■ Try it ■
Exact reproduction is needed for the lines from the one with "Ru 5.392 7.782 12.235" to the end of the listing below, and for no other lines.

■ Excerpted records ■

Relaxed structures from a DFT study of the coincidence interface of Al-terminated θ-CuAl2(001) with Ti(0001)

They can include metastable forms and reference structures, such as a clean host or a free molecule. Learned potentials proposed many of the starting structures, and made any amorphous part.

A slab (Al46Cu23Ti60), relaxed in r2SCAN with the first 15 atoms held:
129
Lattice="6.0007 6.0007 0 -12.0015 6.0007 0 0 0 30.4872" pbc="T T F"
Ti -1.2 1.2 24.487
Ti -4 2 24.487
Ti 0.8 3.2 24.487
Ti -2 4 24.487
Ti -4.801 4.801 24.487
Ti 2.8 5.201 24.487
Ti -7.601 5.601 24.487
Ti 0 6.001 24.487
Ti -10.401 6.401 24.487
Ti -2.8 6.801 24.487
Ti -5.601 7.601 24.487
Ti -8.401 8.401 24.487
Ti -0.8 8.801 24.487
Ti -3.6 9.601 24.487
Ti -6.401 10.401 24.487
Cu -3.25 1.678 7.256
Cu -0.213 4.629 7.341
Cu -6.219 4.72 7.445
Cu -9.285 7.674 7.476
Cu -3.247 7.687 7.502
Cu -6.196 10.565 7.452
Al -5.271 2.67 8.416
Al -2.228 3.672 8.391
Al 1.771 5.654 8.38
Al 4.731 6.588 8.37
Al -1.22 6.655 8.473
Al 0.704 2.606 8.551
Al -10.218 5.634 8.589
Al -4.195 5.657 8.603
Al -7.292 6.663 8.552
Al -5.265 8.574 8.642
Al -8.265 9.668 8.597
Al -2.231 9.693 8.569
Cu -3.249 1.673 9.615
Cu -0.232 4.664 9.746
Cu -6.235 4.688 9.836
Cu -6.231 10.641 9.835
Cu -9.246 7.656 9.878
Cu -3.223 7.674 9.901
Al -1.169 2.576 10.772
Al -4.195 3.721 10.808
Al 3.693 5.601 10.783
Al 0.697 6.718 10.774
Al 1.81 3.711 10.91
Al -8.29 5.596 10.928
Al -2.26 5.649 10.926
Al -1.165 8.613 10.942
Al -11.28 6.685 10.981
Al -5.257 6.702 11.033
Al -7.222 8.643 11.034
Al -4.181 9.724 10.965
Cu -3.274 1.637 11.969
Cu -0.271 4.719 12.16
Cu -6.151 4.634 12.293
Cu -3.204 7.585 12.333
Cu -9.281 7.714 12.347
Cu -6.225 10.658 12.324
Al -2.455 3.773 12.908
Al -1.291 0.672 13.076
Al 0.562 2.603 13.146
Al 1.906 5.502 13.105
Al -7.202 6.688 13.111
Al 0.591 8.385 13.11
Al -5.212 8.656 13.187
Al -2.202 9.639 13.243
Al -10.126 5.608 13.299
Al -8.038 9.46 13.701
Al -4.356 5.775 13.758
Al -1.591 6.407 13.808
Cu -3.173 1.809 14.369
Cu -0.141 4.62 14.649
Cu -6.475 5.05 14.89
Cu -8.894 7.299 14.958
Cu -3.478 7.94 14.973
Al -6.233 7.633 15.32
Al -5.895 10.66 15.286
Al 3.437 5.526 15.392
Al -0.575 1.563 15.474
Al 1.68 3.324 15.468
Al -2.286 3.953 15.52
Al 0.881 6.699 15.46
Al -1.112 8.507 15.539
Al -8.922 4.618 15.595
Al -4.731 3.473 15.735
Ti -4.374 6.181 16.796
Ti -7.988 9.305 16.819
Ti -1.429 6.031 17.006
Ti -2.925 1.609 17.078
Ti -7.72 6.689 17.385
Ti 1.587 1.646 17.543
Ti -5.344 8.95 17.464
Ti -0.634 3.313 17.598
Ti -6.515 4.402 17.612
Ti 1.666 5.071 17.574
Ti 5.084 5.76 17.61
Ti -2.666 8.56 17.704
Ti 0.347 7.864 17.827
Ti -3.382 4.12 17.945
Ti -10.056 5.058 17.943
Ti -5.628 7.103 19.406
Ti -2.844 6.53 19.601
Ti -8.23 8.476 19.58
Ti 0.083 5.875 19.738
Ti -0.991 1.343 19.805
Ti -3.802 1.913 19.814
Ti 1.078 3.302 19.791
Ti 3.145 5.28 19.837
Ti -7.768 5.405 19.886
Ti -6.236 10.416 19.864
Ti -4.928 4.553 20.024
Ti -10.325 6.568 20.039
Ti -1.005 8.671 19.997
Ti -3.801 9.296 20.04
Ti -1.899 3.977 20.105
Ti -4.477 6.466 22.131
Ti -1.638 5.728 22.246
Ti 3.187 6.926 22.244
Ti -7.305 7.235 22.192
Ti -0.074 0.051 22.282
Ti 1.97 2.073 22.317
Ti -0.776 2.867 22.312
Ti 3.915 4.073 22.261
Ti -6.507 4.468 22.332
Ti 1.16 4.921 22.279
Ti -9.322 5.203 22.31
Ti 0.386 7.689 22.295
Ti -3.678 3.694 22.356
Ti -2.49 8.44 22.375
Ti -5.33 9.21 22.373

A slab (Al48Cu24Ti60), relaxed in r2SCAN with the first 15 atoms held:
132
Lattice="6.0007 6.0007 0 -12.0015 6.0007 0 0 0 30.4872" pbc="T T F"
Ti 0.4 1.6 24.487
Ti -2.4 2.4 24.487
Ti -5.201 3.2 24.487
Ti 2.4 3.6 24.487
Ti -8.001 4 24.487
Ti -0.4 4.401 24.487
Ti -3.2 5.201 24.487
Ti 4.401 5.601 24.487
Ti -6.001 6.001 24.487
Ti 1.6 6.401 24.487
Ti -8.801 6.801 24.487
Ti -1.2 7.201 24.487
Ti -4 8.001 24.487
Ti -6.801 8.801 24.487
Ti -4.801 10.801 24.487
Cu -6.544 4.718 7.115
Cu -0.577 4.766 7.062
Cu 2.472 7.72 7.069
Cu -9.583 7.769 7.112
Cu -3.596 7.766 7.106
Cu -6.539 10.717 7.113
Al 0.414 2.746 8.196
Al -2.574 3.75 8.166
Al 3.432 3.758 8.238
Al -10.543 5.742 8.23
Al -4.549 5.725 8.233
Al 1.448 5.728 8.169
Al -7.603 6.7 8.186
Al 4.478 6.737 8.215
Al -1.574 6.773 8.193
Al 0.445 8.718 8.199
Al -2.572 9.767 8.224
Al -5.629 8.682 8.254
Cu -0.567 4.758 9.449
Cu -6.565 4.741 9.507
Cu -9.559 7.744 9.502
Cu 2.451 7.735 9.454
Cu -3.584 7.762 9.485
Cu -6.538 10.724 9.497
Al 0.395 0.77 10.644
Al -1.504 2.702 10.59
Al -4.502 3.781 10.605
Al 1.481 3.81 10.599
Al -8.603 5.7 10.649
Al -2.632 5.715 10.588
Al 3.419 5.676 10.605
Al 0.397 6.804 10.59
Al -1.536 8.699 10.634
Al -5.613 6.792 10.651
Al -7.504 8.696 10.659
Al -4.511 9.792 10.669
Cu -0.589 4.775 11.84
Cu 2.468 7.716 11.842
Cu -6.546 4.734 11.897
Cu -9.571 7.758 11.882
Cu -3.59 7.786 11.91
Cu -6.513 10.716 11.926
Al 0.344 2.755 12.942
Al -2.683 3.834 12.942
Al 4.531 6.729 12.946
Al -1.565 6.841 12.911
Al 3.479 3.75 13.038
Al 1.524 5.624 12.951
Al -4.565 5.786 13.028
Al -7.494 6.809 13.008
Al 0.462 8.659 12.968
Al -10.506 5.74 13.078
Al -2.538 9.768 13.076
Al -5.569 8.73 13.159
Cu -0.69 4.949 14.243
Cu 2.624 7.623 14.239
Cu -6.489 4.646 14.315
Cu -9.645 7.814 14.286
Cu -3.546 7.825 14.46
Cu -6.446 10.749 14.488
Al 0.038 1.192 15.202
Al -1.114 8.259 15.216
Al 3.355 5.324 15.328
Al -3.047 5.61 15.314
Al -4.163 10.092 15.33
Al 1.077 3.684 15.424
Al -8.378 5.957 15.441
Al -5.67 6.734 15.432
Al -7.584 8.642 15.414
Al -1.85 3.191 15.465
Al -4.644 3.318 15.511
Al 0.903 6.443 15.495
Ti -6.596 4.415 17.157
Ti -1.131 5.559 17.177
Ti 3.147 7.227 17.215
Ti -9.879 7.831 17.185
Ti -2.658 8.275 17.376
Ti -5.408 8.944 17.394
Ti -6.078 11.772 17.428
Ti -0.483 2.713 17.708
Ti -3.261 3.856 17.712
Ti 1.501 4.908 17.719
Ti -7.278 7.052 17.654
Ti 0.331 7.829 17.705
Ti -9.361 5.044 17.813
Ti -8.032 9.921 17.814
Ti -4.398 6.254 17.853
Ti 0.457 1.427 19.833
Ti -5.151 3.423 19.837
Ti -0.418 4.571 19.798
Ti 4.252 5.761 19.751
Ti -1.352 7.273 19.789
Ti -4.047 8.169 19.838
Ti -1.901 9.91 19.778
Ti -2.423 2.434 19.863
Ti 2.238 3.519 19.881
Ti -6.158 5.976 19.912
Ti 1.62 6.502 19.86
Ti -8.889 6.862 19.883
Ti -6.812 8.684 19.924
Ti -5.096 10.716 19.86
Ti -3.091 5.262 19.997
Ti -9.164 5.105 22.249
Ti -0.709 2.759 22.254
Ti -3.521 3.542 22.316
Ti -6.336 4.327 22.292
Ti 1.274 4.764 22.32
Ti -1.505 5.548 22.307
Ti -4.356 6.347 22.293
Ti 3.27 6.754 22.283
Ti -7.165 7.114 22.339
Ti 0.462 7.566 22.263
Ti -9.949 7.932 22.303
Ti -2.343 8.316 22.287
Ti -5.16 9.12 22.327
Ti -7.946 9.944 22.273
Ti -5.957 11.931 22.295

A slab (Al48Cu24Ti60), relaxed in r2SCAN with the first 15 atoms held:
132
Lattice="6.0007 6.0007 0 -12.0015 6.0007 0 0 0 30.4872" pbc="T T F"
Ti 0.4 1.6 24.487
Ti -2.4 2.4 24.487
Ti -5.201 3.2 24.487
Ti 2.4 3.6 24.487
Ti -8.001 4 24.487
Ti -0.4 4.401 24.487
Ti -3.2 5.201 24.487
Ti 4.401 5.601 24.487
Ti -6.001 6.001 24.487
Ti 1.6 6.401 24.487
Ti -8.801 6.801 24.487
Ti -1.2 7.201 24.487
Ti -4 8.001 24.487
Ti -6.801 8.801 24.487
Ti -4.801 10.801 24.487
Cu 5.533 6.006 7.043
Cu -3.4 3.075 7.093
Cu -6.499 6.033 7.089
Cu -3.334 8.948 7.108
Cu 2.539 3.022 7.157
Cu -0.457 6.017 7.26
Al -1.406 2.035 8.148
Al -5.378 10.024 8.095
Al -5.419 4.066 8.153
Al -8.476 5.005 8.205
Al 3.492 5.059 8.202
Al -10.456 7.015 8.191
Al -4.492 7.008 8.171
Al 1.541 7.04 8.244
Al -7.42 8.065 8.246
Al 0.545 4.024 8.345
Al -2.446 5.091 8.356
Al -1.336 8.038 8.383
Cu 5.537 6.022 9.413
Cu -3.407 3.012 9.453
Cu 2.556 3.018 9.548
Cu -6.49 5.995 9.486
Cu -3.455 8.966 9.485
Cu -0.412 6.011 9.699
Al -4.369 5.1 10.545
Al -7.38 9.948 10.524
Al -4.403 11.069 10.518
Al 0.509 2.078 10.615
Al -7.434 3.937 10.632
Al 3.485 6.947 10.58
Al -5.515 8.025 10.597
Al -1.355 3.996 10.743
Al -8.515 6.966 10.669
Al 0.538 8.044 10.696
Al 1.576 5.012 10.806
Al -2.449 6.969 10.781
Cu -3.395 3.01 11.823
Cu 5.54 6.08 11.793
Cu -6.484 5.997 11.872
Cu -3.511 9.002 11.892
Cu 2.559 2.971 11.992
Cu -0.358 6.07 12.205
Al -5.455 3.93 12.747
Al -5.671 9.958 12.706
Al 3.584 4.982 12.819
Al -1.324 2.195 12.983
Al -8.649 5.078 12.963
Al -4.434 6.887 12.983
Al -10.492 7.042 13.009
Al -2.455 5.086 13.061
Al 1.803 7.004 13.092
Al -1.524 8.165 13.14
Al -7.482 7.9 13.151
Al 0.746 4.093 13.413
Cu -3.485 3.092 14.234
Cu 5.389 6.041 14.239
Cu -6.511 5.607 14.265
Cu -3.982 9.104 14.285
Cu 2.672 2.942 14.706
Al -0.209 6.308 14.807
Al -5.738 3.14 15.231
Cu -4.006 5.27 15.17
Al -6.572 9.664 15.25
Al 0.32 2.103 15.316
Al -10.359 5.562 15.327
Al 3.111 5.278 15.371
Al -8.151 4.136 15.524
Al -1.568 4.145 15.479
Al -5.307 7.317 15.528
Al -2.59 7.376 15.548
Al -2.287 1.679 15.719
Al -8.039 7.017 15.715
Ti 1.031 4.421 16.812
Ti 1.025 7.314 17.043
Ti -6.157 5.11 17.086
Ti 5.652 5.85 17.112
Ti -4.405 9.357 17.105
Ti -3.599 3.662 17.407
Ti -10.148 7.747 17.461
Ti -8.184 9.753 17.525
Ti -1.255 5.798 17.613
Ti -1.393 8.668 17.696
Ti -0.863 2.712 17.756
Ti -8.852 5.397 17.813
Ti -3.943 6.536 17.756
Ti 3.163 6.316 17.874
Ti -6.547 7.695 17.855
Ti 2.147 3.695 19.606
Ti -5.317 3.244 19.745
Ti -4.872 10.929 19.714
Ti -6.002 6.02 19.84
Ti 1.273 6.423 19.755
Ti -3.996 8.265 19.778
Ti 0.389 1.52 19.853
Ti -2.638 2.334 19.86
Ti -0.509 4.394 19.924
Ti -3.16 5.05 19.864
Ti -8.702 7.088 19.874
Ti -7.959 4.036 20.015
Ti 4.36 5.569 19.973
Ti -1.372 7.22 20.008
Ti -6.735 8.953 20.076
Ti 1.249 4.73 22.234
Ti 0.467 7.542 22.22
Ti -0.771 2.7 22.284
Ti -3.551 3.529 22.294
Ti -6.29 4.348 22.278
Ti -9.149 5.208 22.288
Ti -1.522 5.518 22.336
Ti -4.303 6.384 22.255
Ti 3.223 6.712 22.326
Ti -7.096 7.132 22.319
Ti -9.937 7.952 22.277
Ti -5.071 9.181 22.28
Ti -7.964 9.91 22.328
Ti -5.955 11.92 22.263
Ti -2.324 8.343 22.356

A slab (Al48Cu24Ti60), relaxed in r2SCAN with the first 15 atoms held:
132
Lattice="6.0007 6.0007 0 -12.0015 6.0007 0 0 0 30.4872" pbc="T T F"
Ti 0.4 1.6 24.487
Ti -2.4 2.4 24.487
Ti -5.201 3.2 24.487
Ti 2.4 3.6 24.487
Ti -8.001 4 24.487
Ti -0.4 4.401 24.487
Ti -3.2 5.201 24.487
Ti 4.401 5.601 24.487
Ti -6.001 6.001 24.487
Ti 1.6 6.401 24.487
Ti -8.801 6.801 24.487
Ti -1.2 7.201 24.487
Ti -4 8.001 24.487
Ti -6.801 8.801 24.487
Ti -4.801 10.801 24.487
Cu 1.94 2.487 7.038
Cu -6.978 5.387 7.09

Ru 8.091 6.229 6
Ru -4.046 8.564 6
Ru -1.349 8.564 6
Ru 1.348 8.564 6
Ru 4.045 8.564 6
Ru 6.742 8.564 6
Ru -5.394 10.9 6
Ru -2.697 10.9 6
Ru 0 10.9 6
Ru 2.697 10.9 6
Ru 5.394 10.9 6
Ru 1.348 0.779 8.126
Ru 4.045 0.779 8.126
Ru 6.742 0.779 8.126
Ru 9.439 0.779 8.126
Ru 12.136 0.779 8.126
Ru 0 3.114 8.126
Ru 2.697 3.114 8.126
Ru 5.394 3.114 8.126
Ru 8.091 3.114 8.126
Ru 10.788 3.114 8.126
Ru -1.349 5.45 8.126
Ru 1.348 5.45 8.126
Ru 4.045 5.45 8.126
Ru 6.742 5.45 8.126
Ru 9.439 5.45 8.126
Ru -2.697 7.786 8.126
Ru 0 7.786 8.126
Ru 2.697 7.786 8.126
Ru 5.394 7.786 8.126
Ru 8.091 7.786 8.126
Ru -4.046 10.121 8.126
Ru -1.349 10.121 8.126
Ru 1.348 10.121 8.126
Ru 4.045 10.121 8.126
Ru 6.742 10.121 8.126
Ru 0.004 1.562 10.247
Ru 4.05 3.888 10.247
Ru 2.688 6.223 10.24
Ru 5.388 6.223 10.248
Ru 1.349 8.567 10.249
Ru 4.045 8.569 10.241
Ru 5.399 10.908 10.248
Ru 2.701 1.552 10.255
Ru 5.4 1.555 10.258
Ru 8.09 1.556 10.255
Ru 10.793 1.562 10.259
Ru -1.348 3.893 10.256
Ru 1.351 3.895 10.252
Ru 6.747 3.894 10.26
Ru 9.442 3.888 10.266
Ru -2.705 6.23 10.252
Ru -0.004 6.231 10.251
Ru 8.091 6.222 10.254
Ru -4.044 8.558 10.255
Ru -1.351 8.567 10.257
Ru 6.749 8.566 10.251
Ru -5.402 10.896 10.259
Ru -2.696 10.898 10.259
Ru -0.005 10.898 10.259
Ru 2.696 10.904 10.256
Ru 5.392 7.782 12.235
Ru 1.354 0.749 12.287
Ru 4.075 0.792 12.297
Ru 6.777 0.751 12.3
Ru 9.486 0.796 12.305
Ru 12.142 0.779 12.289
Ru 0.038 3.113 12.294
Ru 2.679 3.119 12.289
Ru 5.394 3.09 12.295
Ru 8.098 3.123 12.301
Ru 10.823 3.141 12.31
Ru -1.371 5.446 12.284
Ru 4.038 5.444 12.271
Ru 9.399 5.442 12.31
Ru 1.335 5.481 12.291
Ru 6.683 5.471 12.307
Ru -2.693 7.796 12.301
Ru 0.024 7.774 12.287
Ru 2.732 7.802 12.272
Ru 8.082 7.786 12.286
Ru -4.064 10.144 12.299
Ru -1.367 10.095 12.308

■ Exercise response ■
Ru 5.392 7.782 12.235
Ru 1.354 0.749 12.287
Ru 4.075 0.792 12.297
Ru 6.777 0.751 12.3
Ru 9.486 0.796 12.305
Ru 12.142 0.779 12.289
Ru 0.038 3.113 12.294
Ru 2.679 3.119 12.289
Ru 5.394 3.09 12.295
Ru 8.098 3.123 12.301
Ru 10.823 3.141 12.31
Ru -1.371 5.446 12.284
Ru 4.038 5.444 12.271
Ru 9.399 5.442 12.31
Ru 1.335 5.481 12.291
Ru 6.683 5.471 12.307
Ru -2.693 7.796 12.301
Ru 0.024 7.774 12.287
Ru 2.732 7.802 12.272
Ru 8.082 7.786 12.286
Ru -4.064 10.144 12.299
Ru -1.367 10.095 12.308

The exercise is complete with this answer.